**WORK ORDER**
From the entries below, reproduce exactly the line containing "tungsten molybdenum selenide", the line containing "lead selenide PbSe", and every line in between, with nothing added.

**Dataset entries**

Pb₃SeO₆ (space group #63), P = 3 GPa; r2SCAN+rVV10; largest Se–ligand distance in the first coordination shell 1.647 Å; volume change -7.203 %
molybdenum tungsten selenide Mo₃WSe₈ (space group #25), -0.75% (010) biaxial strain; PBE+D3(BJ); largest Se–ligand distance in the first coordination shell 2.528 Å; perpendicular strain ε⊥ along the (010) normal 0.310 %
W₄S₃Se₅ (space group #8), -0.75% (100) biaxial strain; PBE+D3(BJ); largest Se–ligand distance in the first coordination shell 2.533 Å; perpendicular strain ε⊥ along the (100) normal 0.279 %
InGaSSe (space group Pm), -0.75% uniaxial strain along [100]; PBE+D3(BJ); largest Se–ligand distance in the first coordination shell 2.618 Å; mean ε_trans 0.194 %
SnSeS (space group P1), +1% biaxial strain in the (001) plane; PBE+D3(BJ); largest Se–ligand distance in the first coordination shell 2.747 Å; perpendicular strain ε⊥ along the (001) normal -1.093 %
tungsten molybdenum selenide WMoSe₄ (space group #12), -3% [010] uniaxial strain; PBE+D3(BJ); largest Se–ligand distance in the first coordination shell 2.541 Å; mean ε_trans 0.508 %
Mo2S3Se (space group P21/m), +1% uniaxial strain along [010]; PBE+D3(BJ); largest Se–ligand distance in the first coordination shell 2.525 Å; mean ε_trans -0.186 %
SnZrGe2Se8 (space group Pmm2), at 4 GPa; PBE+D3(BJ); largest Se–ligand distance in the first coordination shell 2.762 Å; volume change -8.421 %
niobium tungsten selenide NbW₃Se₈ (space group #44); PBE+D3(BJ); largest Se–ligand distance in the first coordination shell 2.583 Å
cobalt selenide CoSe (space group #63); GGA-PBE; largest Se–ligand distance in the first coordination shell 2.472 Å
SnGeSe₂ (space group #31), +1.2% (010) biaxial strain; rev-vdW-DF2; largest Se–ligand distance in the first coordination shell 2.812 Å; perpendicular strain ε⊥ along the (010) normal -0.611 %
W₄S₃Se₂Te₃ (space group #6), +3% (001) biaxial strain; r2SCAN+rVV10; largest Se–ligand distance in the first coordination shell 2.571 Å; perpendicular strain ε⊥ along the (001) normal -2.857 %
Pd3Nb2Se8 (space group Pbam), -3.6% uniaxial strain along [100]; GGA-PBEsol; largest Se–ligand distance in the first coordination shell 2.611 Å
Ge₂SSe₃ (space group #5), +1.2% (001) biaxial strain; r²SCAN; largest Se–ligand distance in the first coordination shell 2.374 Å; perpendicular strain ε⊥ along the (001) normal -1.199 %
Hg3Zn5Se8 (space group Pm), -1% biaxial strain in the (001) plane; GGA-PBE; largest Se–ligand distance in the first coordination shell 2.687 Å; perpendicular strain ε⊥ along the (001) normal 0.718 %
Tl₂Ga₂SeTe₃ (space group #42); GGA-PBEsol; largest Se–ligand distance in the first coordination shell 2.457 Å
zirconium tin selenide ZrSnSe₄ (space group #12), -1% [001] uniaxial strain; r2SCAN+D3(BJ); largest Se–ligand distance in the first coordination shell 2.751 Å; mean ε_trans 0.364 %
indium gallium selenide In₃GaSe₄ (space group #8), +3.6% [010] uniaxial strain; PBE+D3(BJ); largest Se–ligand distance in the first coordination shell 2.678 Å; mean ε_trans -1.044 %
lead selenide PbSe (space group #63), P = 4 GPa; rev-vdW-DF2; largest Se–ligand distance in the first coordination shell 3.032 Å; volume change -8.255 %
BaNiOSe (space group #63), -0.5% [100] uniaxial strain; GGA-PBE; largest Se–ligand distance in the first coordination shell 2.346 Å; mean ε_trans 0.141 %
alpha-Bi₂SeO₅; PBE+D3(BJ); largest Se–ligand distance in the first coordination shell 1.754 Å
SnGeS₃Se (space group #46), +1.5% (001) biaxial strain; r²SCAN; largest Se–ligand distance in the first coordination shell 2.682 Å; perpendicular strain ε⊥ along the (001) normal -0.625 %
W₂SSe₃ (space group #12), +3% (100) biaxial strain; r2SCAN+D3(BJ); largest Se–ligand distance in the first coordination shell 2.563 Å; perpendicular strain ε⊥ along the (100) normal -1.162 %
CuInSe2 (space group Pmn21), +2% biaxial strain in the (010) plane; GGA-PBE; largest Se–ligand distance in the first coordination shell 2.732 Å; perpendicular strain ε⊥ along the (010) normal -1.549 %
Calculated properties

| Compound | Symmetry | System | Method | Remark | Result |
|---|---|---|---|---|---|
| gaseous HBr⁺ | - | doublet, cation of: hydrogen bromide | ωB97X-D3(BJ) | - | Hirshfeld atomic charge of Br 0.77 e; Hirshfeld atomic charge of H 0.23 e; integrated spin density on the Br atom (Hirshfeld partitioning) 0.98; integrated spin density on the H atom (Hirshfeld partitioning) 0.01 |
| Ti-substituted In₂O₃ (Ia-3, 3.12% of In atoms replaced, dopant density 9.5×10²⁰ cm⁻³) | - | dopants: neutral and periodic, site neighbors: 6 O, lattice: undoped r2SCAN, site symmetry: 2, SOC: off | TASK on r²SCAN geometries | not checked against measurements; another form is close in energy, and other methods may prefer it | mean energy of the second-lowest Ti d level in the conduction band (above the valence band edge) 5.90 eV; bottom of the second-lowest Ti d level in the conduction band (above the valence band edge) 5.47 eV; top of the second-lowest Ti d level in the conduction band (above the valence band edge) 6.34 eV; filling of the second-lowest Ti d level in the conduction band 0.0 %; share on Ti of the second-lowest Ti d level in the conduction band 44 % |
| free pair of neutral strontium and rhodium atoms | - | lowest-energy electronic solution found, vs. two non-interacting atoms | scalar-relativistic CCSD(T) | not checked against measurements; less sure, as one determinant describes the pair poorly | pair interaction energy at an interatomic distance of 1.8 Å 0.966 eV; pair interaction energy at an interatomic distance of 2 Å -1.094 eV; pair interaction energy at an interatomic distance of 2.2 Å -1.519 eV |
| otherwise Cl-saturated Si(001)(2×1) | - | reaction GeH3C4H9(g) → GeH2C4H9* + H* (dissociative adsorption) at the two atoms of one dimer (bare Si and bare Si), 2.36 nm² supercell | rev-vdW-DF2//r²SCAN+rVV10 | not checked against measurements | adsorption energy prior to reaction, negative for binding -1.02 eV; E_rxn (product vs. separated reactants) -2.20 eV; reaction energy relative to the separated reactants, product at the best site found -2.60 eV |
| zinc-blende SiGe | F-43m | vacancy of Si next to interstitial H, an ordered alloy, charge -1, spin 1, about C3v symmetry, nucleus: Ge with 3 Si at 2.40 to 2.43 Å and 1 H at 2.74 Å, with the most spin, mean of 3 alike | PBEsol on HSE06 geometries | the isotropic part lacks core polarization | a_iso(⁷³Ge) -79.6 MHz; ⁷³Ge anisotropic hf coupling A_aniso (A∥ = A_iso + 2A_aniso) -4.87 MHz |
| amorphous HfO₂ with 6.7 OH/nm² | - | reaction [C4H9S]* + Hf(MeCp)2Me2 → Me* + [C4H9S]Hf(MeCp)2Me (Hf(MeCp)2Me2 = dimethylbis(methylcyclopentadienyl)hafnium) at a full inhibitor layer of butanethiol (bound by BuSH + OH* → C4H9S* + H2O; 3.3 per nm²), 10 Pa gas pressure, 1.19 nm² cell | transition-state theory on ωB97M-V//r²SCAN+rVV10 | not checked against measurements; an unconfirmed saddle; one patch of a glass that a learned potential made; with estimated vibrations | Arrhenius E_a of the reaction from the adsorbed state at 250 °C 1.28 eV; base-10 logarithm of the unimolecular rate constant from the adsorbed state in s⁻¹ at 250 °C -1.4; log10 of the reactive sticking coefficient at 250 °C -11.6 |
| gas-phase reaction W(NH2)5 → W(NH2)4 + NH2 | - | - | a collision-limit estimate on ωB97M-V//PBE0-D3(BJ) | not checked against measurements; a ground state's spin is unsure | common logarithm of an upper bound on the high-pressure-limit rate constant in s⁻¹ at 200 °C -19.0; common logarithm of an upper bound on the high-pressure-limit rate constant in s⁻¹ at 300 °C -12.7; common logarithm of an upper bound on the high-pressure-limit rate constant in s⁻¹ at 400 °C -8.3 |
| Al(100) + 3.1 Cl/nm² (adsorbed on the bare surface) | - | removal of one surface atom as AlCl3(g), 1.27 nm² supercell | RPBE//r²SCAN+rVV10 | not checked against measurements; a rebuilt layer, which a real surface needn't reach; an upper bound | ΔE_rem (minimum over sites found, any ligands supplied by the surface) 0.72 eV |
| thermal ALD of NiSi2 on Si-terminated NiSi2(111) from Ni(dmap)2, then SiH4 | - | doses: 10 Pa for 2 s then 100 Pa for 10 s, with 5 s purges, dmap: 1-dimethylamino-2-propoxide | a mean-field microkinetic model on RPBE//rev-vdW-DF2 (worse than guessing on published processes) | this model missed its lab check; growth from the precursor alone may be false; the model has no sink for the precursor's carbon, so any that stays limits growth; saturation is unsure, as dense layers rebuild the surface; no growth of NiSi2; that may be false, as this functional puts deposition too far uphill | net GPC (Ni, 400 °C) 0.00 atoms/nm²; net GPC (Si, 400 °C) 0.00 atoms/nm² |
| NiAl | Pm-3m | (210) surface, unreconstructed, vicinal to (110), lowest-energy edge termination in PBEsol at midway chemical potentials, whose least coordinated atom is Al with 8 neighbours, with 0.5 more Al atoms per period than the crystal and its terraces would have | DFT (PBEsol) | not checked against measurements | surface energy γ (chemical potentials midway between the pure elements' limits) 2.01 J/m2 |
| vacancy of B beside a vacancy of N in free-standing monolayer h-BN | - | - | r²SCAN+rVV10 | an unsure charge correction; such values missed their lab check | ε(-/2-) − E_v 5.85 eV; ε(-1/-2) vs. vacuum -0.19 eV |
| 4H-SiC(0001) with a monolayer of OH (one on each top-layer Si) | - | etch step (*C)3Si(OH) + H2O(g) → (*C)2Si(OH)2 + *CH (H2O breaking the Si-C back bond), cell area 0.98 nm² | r²SCAN+rVV10 | on the hexagonally stacked one of this polytype's two terraces | pre-reaction highest occupied energy level of the slab with respect to vacuum -5.79 eV; E_LUMO − E_vac of the slab before reaction -3.01 eV; Δμ_⊥ per cell (initial surface → adsorbed products, outward positive) -0.01 e Å |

Simulation summary

Calculations on neutral interstitial N in hexagonal BN (#187) (cell size N_atoms = 36) with DFT-PBE yield a net spin magnetization integrated over the cell of 0.999 Bohr magnetons and a largest local magnetic moment (spin contribution) of 0.202 Bohr magnetons.
Calculations on Au substituting for Zn (site 1 of 2) in rhombohedral CdZn2In2O6 (#160) (site fraction 1/8) with PBEsol+D3(BJ) (remark: doubtful: the moment doesn't fit the electron count, so bands are partly filled on this k-mesh) yield a net spin magnetization integrated over the cell of 0.556 Bohr magnetons and a largest local magnetic moment (spin contribution) of 0.235 Bohr magnetons.
With DFT-PBE, we obtain for Co substituting for Mn in monoclinic NaMnO2 (#13) (site fraction 1/8) a net spin magnetization integrated over the cell of 2 Bohr magnetons and a largest local magnetic moment (spin contribution) of 3.052 Bohr magnetons.
With HSEsol, we obtain for a neutral Sb vacancy (site 1 of 3) in BiSb3Te6 (Cm) (30-atom cell) (remark: doubtful) a net spin magnetization integrated over the cell of 0.493 Bohr magnetons and a largest local magnetic moment (spin contribution) of 0.038 Bohr magnetons.
Calculations on Fe substituting for Si in monoclinic ordered MgGe0.5Si0.5N2 (#4) (site fraction 1/4) with DFT-PBEsol yield a net spin magnetization integrated over the cell of 4 Bohr magnetons and a largest local magnetic moment (spin contribution) of 2.973 Bohr magnetons.
With PBE+D3, we obtain for neutral interstitial H in hexagonal CaFCl (#194) (cell size N_atoms = 24) a net spin magnetization integrated over the cell of 1 Bohr magnetons and a largest local magnetic moment (spin contribution) of 0.539 Bohr magnetons.
Calculations on a neutral vacant Sb site in AlSb (cell size N_atoms = 32) with DFT-PBE (remark: doubtful) yield a net spin magnetization integrated over the cell of 0.499 Bohr magnetons and a largest local magnetic moment (spin contribution) of 0.019 Bohr magnetons.
With DFT-r2SCAN, we obtain for a neutral vacant Sr site in orthorhombic SrCaSi (#62) (cell size N_atoms = 24) a net spin magnetization integrated over the cell of 1.92 Bohr magnetons and a largest local magnetic moment (spin contribution) of 0.168 Bohr magnetons.
With DFT-r2SCAN, we obtain for vanadium substituting for Cd in tetragonal ordered CdTe0.5Se0.5 (#115) (site fraction 1/16) a net spin magnetization integrated over the cell of 3 Bohr magnetons and a largest local magnetic moment (spin contribution) of 2.435 Bohr magnetons.
Calculations on Si substituting for N (site 1 of 3) in monoclinic Al4N3P (#6) (biaxially strained by +1.5% in the ordered crystal's own (001) plane, 1 out of 12) with HSEsol (remark: doubtful) yield a net spin magnetization integrated over the cell of 0.500 Bohr magnetons and a largest local magnetic moment (spin contribution) of 0.089 Bohr magnetons.
With DFT-PBE, we obtain for neutral interstitial Ga in orthorhombic ordered Ga0.75Al0.25P (#25) (cell size N_atoms = 32) (remark: doubtful) a net spin magnetization integrated over the cell of 0.000 Bohr magnetons and a largest local magnetic moment (spin contribution) of 0.000 Bohr magnetons.
With DFT-HSE06, we obtain for a neutral vacant As site in monoclinic In3P2As (#8) (cell size N_atoms = 30) (remark: doubtful) a net spin magnetization integrated over the cell of 1 Bohr magnetons.
With PBEsol+D3(BJ), we obtain for Mg substituting for Ga in rhombohedral Zn3GaAlO6 (#160) (site fraction 1/4) (remark: doubtful) a net spin magnetization integrated over the cell of 0.255 Bohr magnetons and a largest local magnetic moment (spin contribution) of 0.051 Bohr magnetons.
With vdW-DF, we obtain for a neutral Mg vacancy (site 1 of 3) in MgCdSSe (Pmm2) (24-atom cell) (remark: doubtful: the moment doesn't fit the electron count, so bands are partly filled on this k-mesh) a net spin magnetization integrated over the cell of 1.224 Bohr magnetons and a largest local magnetic moment (spin contribution) of 0.260 Bohr magnetons.
Calculations on a neutral vacant Mg site in cubic ordered Mg0.75Zn0.25O (#221) (cell size N_atoms = 32) with DFT-PBEsol (remark: doubtful: the moment doesn't fit the electron count, so bands are partly filled on this k-mesh) yield a net spin magnetization integrated over the cell of 0.714 Bohr magnetons and a largest local magnetic moment (spin contribution) of 0.044 Bohr magnetons.
Calculations on a neutral vacant Te site (site 2 of 4) in a sheet of Sb4AsTe4Br (cell size N_atoms = 20) with DFT-r2SCAN (remark: doubtful) yield a net spin magnetization integrated over the cell of 0.176 Bohr magnetons and a largest local magnetic moment (spin contribution) of 0.049 Bohr magnetons.
With DFT-PBE, we obtain for neutral interstitial Ge in hexagonal FeGe (#191) (cell size N_atoms = 36) (remark: doubtful) a net spin magnetization integrated over the cell of 23.58 Bohr magnetons.
With PBE+D3(BJ), we obtain for a neutral vacant Ti site in trigonal TiSn2SSe5 (#156) (cell size N_atoms = 36) (remark: doubtful: the moment doesn't fit the electron count, so bands are partly filled on this k-mesh) a net spin magnetization integrated over the cell of 0.667 Bohr magnetons and a largest local magnetic moment (spin contribution) of 0.076 Bohr magnetons.
With PBE+D3(BJ), we obtain for a neutral Rb vacancy in rock-salt RbH (Fm-3m) (32-atom cell) a net spin magnetization integrated over the cell of 0.972 Bohr magnetons and a largest local magnetic moment (spin contribution) of 0.101 Bohr magnetons.
Calculations on Sn substituting for As (next to 1 Al and 3 In) in rhombohedral ordered In0.5Al0.5As (#160) (25% Sn-doped) with DFT-PBEsol (remark: doubtful) yield a net spin magnetization integrated over the cell of 0.253 Bohr magnetons and a largest local magnetic moment (spin contribution) of 0.151 Bohr magnetons.
With PBE+U, we obtain for Sb substituting for Co in Cu2CoSnS4 (I-42m) (1 in 4) (remark: doubtful: the moment doesn't fit the electron count, so bands are partly filled on this k-mesh) a net spin magnetization integrated over the cell of 2.631 Bohr magnetons and a largest local magnetic moment (spin contribution) of 2.580 Bohr magnetons.
With DFT-PBE, we obtain for As substituting for S (7-fold site) in orthorhombic Cs2S3 (#36) (8.33% As-doped) a net spin magnetization integrated over the cell of 1 Bohr magnetons and a largest local magnetic moment (spin contribution) of 0.698 Bohr magnetons.
Calculations on a neutral vacant Si site (site 2 of 5) in orthorhombic GeSi5 (#36) (cell size N_atoms = 36) with DFT-PBEsol (remark: doubtful: the moment doesn't fit the electron count, so bands are partly filled on this k-mesh) yield a net spin magnetization integrated over the cell of 0.704 Bohr magnetons and a largest local magnetic moment (spin contribution) of 0.150 Bohr magnetons.
With vdW-DF-cx, we obtain for Br substituting for S (3-fold site) in monoclinic Sb2S3 (#12) (site fraction 1/18) (remark: doubtful) a net spin magnetization integrated over the cell of 0.385 Bohr magnetons and a largest local magnetic moment (spin contribution) of 0.140 Bohr magnetons.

**FINISHED TASK**
tungsten molybdenum selenide WMoSe₄ (space group #12), -3% [010] uniaxial strain; PBE+D3(BJ); largest Se–ligand distance in the first coordination shell 2.541 Å; mean ε_trans 0.508 %
Mo2S3Se (space group P21/m), +1% uniaxial strain along [010]; PBE+D3(BJ); largest Se–ligand distance in the first coordination shell 2.525 Å; mean ε_trans -0.186 %
SnZrGe2Se8 (space group Pmm2), at 4 GPa; PBE+D3(BJ); largest Se–ligand distance in the first coordination shell 2.762 Å; volume change -8.421 %
niobium tungsten selenide NbW₃Se₈ (space group #44); PBE+D3(BJ); largest Se–ligand distance in the first coordination shell 2.583 Å
cobalt selenide CoSe (space group #63); GGA-PBE; largest Se–ligand distance in the first coordination shell 2.472 Å
SnGeSe₂ (space group #31), +1.2% (010) biaxial strain; rev-vdW-DF2; largest Se–ligand distance in the first coordination shell 2.812 Å; perpendicular strain ε⊥ along the (010) normal -0.611 %
W₄S₃Se₂Te₃ (space group #6), +3% (001) biaxial strain; r2SCAN+rVV10; largest Se–ligand distance in the first coordination shell 2.571 Å; perpendicular strain ε⊥ along the (001) normal -2.857 %
Pd3Nb2Se8 (space group Pbam), -3.6% uniaxial strain along [100]; GGA-PBEsol; largest Se–ligand distance in the first coordination shell 2.611 Å
Ge₂SSe₃ (space group #5), +1.2% (001) biaxial strain; r²SCAN; largest Se–ligand distance in the first coordination shell 2.374 Å; perpendicular strain ε⊥ along the (001) normal -1.199 %
Hg3Zn5Se8 (space group Pm), -1% biaxial strain in the (001) plane; GGA-PBE; largest Se–ligand distance in the first coordination shell 2.687 Å; perpendicular strain ε⊥ along the (001) normal 0.718 %
Tl₂Ga₂SeTe₃ (space group #42); GGA-PBEsol; largest Se–ligand distance in the first coordination shell 2.457 Å
zirconium tin selenide ZrSnSe₄ (space group #12), -1% [001] uniaxial strain; r2SCAN+D3(BJ); largest Se–ligand distance in the first coordination shell 2.751 Å; mean ε_trans 0.364 %
indium gallium selenide In₃GaSe₄ (space group #8), +3.6% [010] uniaxial strain; PBE+D3(BJ); largest Se–ligand distance in the first coordination shell 2.678 Å; mean ε_trans -1.044 %
lead selenide PbSe (space group #63), P = 4 GPa; rev-vdW-DF2; largest Se–ligand distance in the first coordination shell 3.032 Å; volume change -8.255 %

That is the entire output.